■ **PROBLEM DETAILS**: Copy out each line below containing "volume".

[Stored data entries]
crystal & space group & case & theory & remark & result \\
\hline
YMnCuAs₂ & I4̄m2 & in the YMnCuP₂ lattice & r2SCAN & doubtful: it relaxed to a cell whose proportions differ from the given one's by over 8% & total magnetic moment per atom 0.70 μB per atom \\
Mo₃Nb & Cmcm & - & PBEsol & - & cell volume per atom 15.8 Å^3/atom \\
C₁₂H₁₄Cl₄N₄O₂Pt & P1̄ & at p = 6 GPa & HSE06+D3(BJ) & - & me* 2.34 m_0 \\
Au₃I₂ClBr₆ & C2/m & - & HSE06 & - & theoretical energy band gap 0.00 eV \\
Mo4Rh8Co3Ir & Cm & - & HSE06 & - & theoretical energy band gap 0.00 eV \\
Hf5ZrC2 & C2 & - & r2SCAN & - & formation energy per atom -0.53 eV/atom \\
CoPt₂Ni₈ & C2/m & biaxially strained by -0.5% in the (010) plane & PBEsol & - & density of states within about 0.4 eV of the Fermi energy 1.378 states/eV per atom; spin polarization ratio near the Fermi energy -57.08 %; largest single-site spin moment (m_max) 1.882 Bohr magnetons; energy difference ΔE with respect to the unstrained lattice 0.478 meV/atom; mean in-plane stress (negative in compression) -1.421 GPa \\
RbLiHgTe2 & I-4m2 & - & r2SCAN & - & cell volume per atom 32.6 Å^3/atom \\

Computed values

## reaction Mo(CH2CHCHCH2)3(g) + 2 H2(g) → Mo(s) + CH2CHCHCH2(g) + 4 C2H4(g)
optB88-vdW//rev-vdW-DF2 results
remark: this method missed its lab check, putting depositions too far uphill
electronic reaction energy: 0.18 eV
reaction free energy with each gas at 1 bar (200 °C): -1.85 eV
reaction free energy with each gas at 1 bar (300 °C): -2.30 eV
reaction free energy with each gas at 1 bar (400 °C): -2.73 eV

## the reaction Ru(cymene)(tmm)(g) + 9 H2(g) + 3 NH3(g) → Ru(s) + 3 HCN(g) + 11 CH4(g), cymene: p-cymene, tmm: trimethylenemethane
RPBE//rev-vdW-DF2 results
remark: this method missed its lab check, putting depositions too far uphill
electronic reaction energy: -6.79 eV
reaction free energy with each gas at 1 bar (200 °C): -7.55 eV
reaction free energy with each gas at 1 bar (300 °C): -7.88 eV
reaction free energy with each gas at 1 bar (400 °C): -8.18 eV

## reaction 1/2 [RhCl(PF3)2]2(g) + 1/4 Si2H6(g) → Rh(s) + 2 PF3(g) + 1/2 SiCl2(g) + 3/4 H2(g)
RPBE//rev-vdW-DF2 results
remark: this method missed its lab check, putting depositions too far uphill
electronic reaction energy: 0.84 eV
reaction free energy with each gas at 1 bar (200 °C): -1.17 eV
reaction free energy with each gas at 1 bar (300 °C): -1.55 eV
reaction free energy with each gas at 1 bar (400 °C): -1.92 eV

■ **WRITTEN RESPONSE**:
Mo₃Nb & Cmcm & - & PBEsol & - & cell volume per atom 15.8 Å^3/atom \\
RbLiHgTe2 & I-4m2 & - & r2SCAN & - & cell volume per atom 32.6 Å^3/atom \\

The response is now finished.